• **AIM OF THE TASK**
Go through the entries below and work out how many lines include "states"; give only that number.

• **DATA EXCERPTS**
Calculated properties

formula  space group  case  theory  remark  result
V5MnO12  C2, monoclinic  -  r2SCAN+U  -  average net Bader charge per Mn atom 1.66 e; average net Bader charge per V atom 2.20 e; average net Bader charge per O atom -1.06 e
Pt4Ge3Si  Pm, monoclinic  -  r2SCAN  -  real part of the dielectric function at 633 nm 8.0; imaginary part of the dielectric function at 633 nm 18
SnGaBrCl4  C2/m, monoclinic  Sn-119 Mossbauer data  r2SCAN+rVV10  -  Sn Mössbauer shift δ (w.r.t. CaSnO3 or SnO2) 4.06 mm/s; tin quadrupole splitting Δ 1.16 mm/s; main component V_zz of the EFG tensor at Sn -12.8 ×10²¹ V/m²; EFG asymmetry (Sn) 0.76
Pd3Y4Ge  Pmm2, orthorhombic  -  r2SCAN  -  unscreened intraband plasma energy 3.32 eV; lowest principal unscreened plasma frequency 1.88 eV; ħω of the lowest plasmon 12.62 eV; −ε′/ε″ (633 nm) 0.22; total solar absorptance of an opaque surface 45 %; T_vis of a 10 nm film 33 %
NpUTl2S6  P21/c, monoclinic  -  r2SCAN+rVV10  -  main component V_zz of the EFG tensor at Tl -4.63 ×10²¹ V/m²; EFG asymmetry (Tl) 0.82
Mg2Co3O8  P63mc  -  r2SCAN+U  -  valence band edge splitting ΔE_v between spin channels 0.24 eV; spin splitting between the conduction band edges 0.47 eV
InNdBa2S5  Cmc21, orthorhombic  -  HSE06  4f levels left out  calculated E_g (direct) 2.57 eV
Cu2Pd8V  C2/m, monoclinic  -  r2SCAN  -  mean atoms-in-molecules (AIM) basin volume for V 9.8 Å^3; mean atoms-in-molecules (AIM) basin volume for Pd 15.4 Å^3; mean atoms-in-molecules (AIM) basin volume for Cu 11.4 Å^3
Ag2La4N  C2/m, monoclinic  -  r2SCAN  -  stiffness coefficient c11 62.7 GPa; stiffness coefficient c12 44.6 GPa; stiffness coefficient c13 46.0 GPa; stiffness coefficient c22 68.7 GPa; stiffness coefficient c23 44.5 GPa; stiffness coefficient c33 88.7 GPa
In2AuBaSi  I4mm, tetragonal  -  r2SCAN  -  stiffness coefficient c11 81.2 GPa; stiffness coefficient c12 46.9 GPa; stiffness coefficient c13 45.5 GPa; stiffness coefficient c33 97.6 GPa; stiffness coefficient c44 36.6 GPa; stiffness coefficient c66 34.2 GPa
GaScY2  P4/mmm, tetragonal  -  r2SCAN  -  total magnetic moment per atom 0.00 μ_B/atom
SnAg2CaSe4  I222, orthorhombic  -  r2SCAN+rVV10  -  band center ε_4p − E_VBM of occupied Se states -3.58 eV
GaInAg  Pmmm, orthorhombic  -  r2SCAN  -  imaginary part of the interband dielectric function at 0.5 eV 50; imaginary part of the interband dielectric function at 0.75 eV 65; imaginary part of the interband dielectric function at 1 eV 57; imaginary part of the interband dielectric function at 1.25 eV 43; imaginary part of the interband dielectric function at 1.5 eV 30; imaginary part of the interband dielectric function at 2 eV 28
NpLiClF4  C2/m, monoclinic  -  r2SCAN+U  -  E_form -3.40 eV/atom
Cs2(SeH)I  P21/m  -  r2SCAN+rVV10  -  main component V_zz of the EFG tensor at I 3.27 ×10²¹ V/m²; EFG asymmetry (I) 0.00; size of the I NMR quadrupolar coupling C_Q 54.3 MHz; frequency of the uppermost I NQR line 16.3 MHz
Sc6Y2O  I4/mmm, tetragonal  -  r2SCAN  -  intraband plasma frequency 1.58 eV; √⟨v_F²⟩ 1.39 ×10⁵ m/s; ρ_0λ product 29.6 ×10⁻¹⁶ Ω m²; ω_p,min 1.35 eV; maximum plasma frequency 1.69 eV; resistivity–mean free path product along the best axis 26.1 ×10⁻¹⁶ Ω m²
UHICl  R3m, rhombohedral  -  r2SCAN+rVV10  -  E_form -1.37 eV/atom
SnCrRh2  I4/mmm, tetragonal  -  r2SCAN  -  worst-axis resistivity scaling figure of merit ρ_0 × λ 27.8 ×10⁻¹⁶ Ω m²
Th3Ge2  P4/mbm, tetragonal  -  r2SCAN  -  imaginary part of the interband dielectric function at 0.5 eV 69; imaginary part of the interband dielectric function at 0.75 eV 58; imaginary part of the interband dielectric function at 1 eV 39; imaginary part of the interband dielectric function at 1.25 eV 39; imaginary part of the interband dielectric function at 1.5 eV 36; imaginary part of the interband dielectric function at 2 eV 26
AgZr2Sc  Cm, monoclinic  -  r2SCAN  -  3d orbital population per Sc atom (occupied states) 1.8; centre of gravity of the occupied Sc 3d states with respect to the Fermi energy -1.18 eV; 4d orbital population per Zr atom (occupied states) 3.2; centre of gravity of the occupied Zr 4d states with respect to the Fermi energy -1.19 eV; 4d orbital population per Ag atom (occupied states) 9.7; centre of gravity of the occupied Ag 4d states with respect to the Fermi energy -5.26 eV
InAgCa2  Pmma, orthorhombic  -  r2SCAN  -  bulk modulus B 39 GPa
YZr2InN  P4/mmm  -  r2SCAN  -  C_abs/V of a small sphere in water (400–700 nm) 13 μm²/μm³; C_abs/V of a small sphere in water (700–1350 nm) 5.1 μm²/μm³
La6Sb2AsSe3  C2/m, monoclinic  -  r2SCAN+rVV10  -  stiffness coefficient c11 153 GPa; stiffness coefficient c12 22.3 GPa; stiffness coefficient c13 25.5 GPa; stiffness coefficient c22 116 GPa; stiffness coefficient c23 65.9 GPa; stiffness coefficient c33 110 GPa
La2RuAgGa  P21/m  -  r2SCAN  -  imaginary part of the interband dielectric function at 3 eV 13; imaginary part of the interband dielectric function at 5 eV 6.3
C20H17O2P  Cc, monoclinic  -  r2SCAN+rVV10 shifted to the HSE06 gap  -  photon energy at which the direct absorption coefficient reaches 1 μm⁻¹ 4.53 eV; calculated energy difference ΔE (absorption onset minus band gap) 0.24 eV; photon energy at which the direct absorption coefficient reaches 10 μm⁻¹ 4.60 eV; direct absorption coefficient at 589 nm 0.00 per μm; ideal solar cell efficiency for a 0.5 μm thick absorber with direct absorption only 0.0 %
Au4RhBa8  R-3m, rhombohedral  -  r2SCAN  -  total magnetic moment per atom 0.06 μ_B/atom
PdTe2  C2/m, monoclinic  -  r2SCAN+rVV10  -  C_abs/V of a small sphere in water (400–700 nm) 18 μm²/μm³; C_abs/V of a small sphere in water (700–1350 nm) 4.5 μm²/μm³
Ba8InGa2  Imm2  -  r2SCAN  -  mean atomic volume 44.4 Å³ per atom
InLaBr4  R-3m, rhombohedral  -  r2SCAN+rVV10  -  La–Br nearest-neighbor distance 2.92 angstrom; In–Br nearest-neighbor distance 3.33 angstrom
CuSr2SbS5  Cmc21, orthorhombic  -  r2SCAN + spin-orbit coupling  -  magnitude of the valence-band spin splitting 0.00 meV; conduction-band spin splitting Δ_c 20 meV
MgAlB4  Immm  -  r2SCAN  -  E_form -0.15 eV/atom
RuFe3Hf4  P4/mmm, tetragonal  -  r2SCAN  -  bulk modulus B 170 GPa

• **EXERCISE RESULT**
2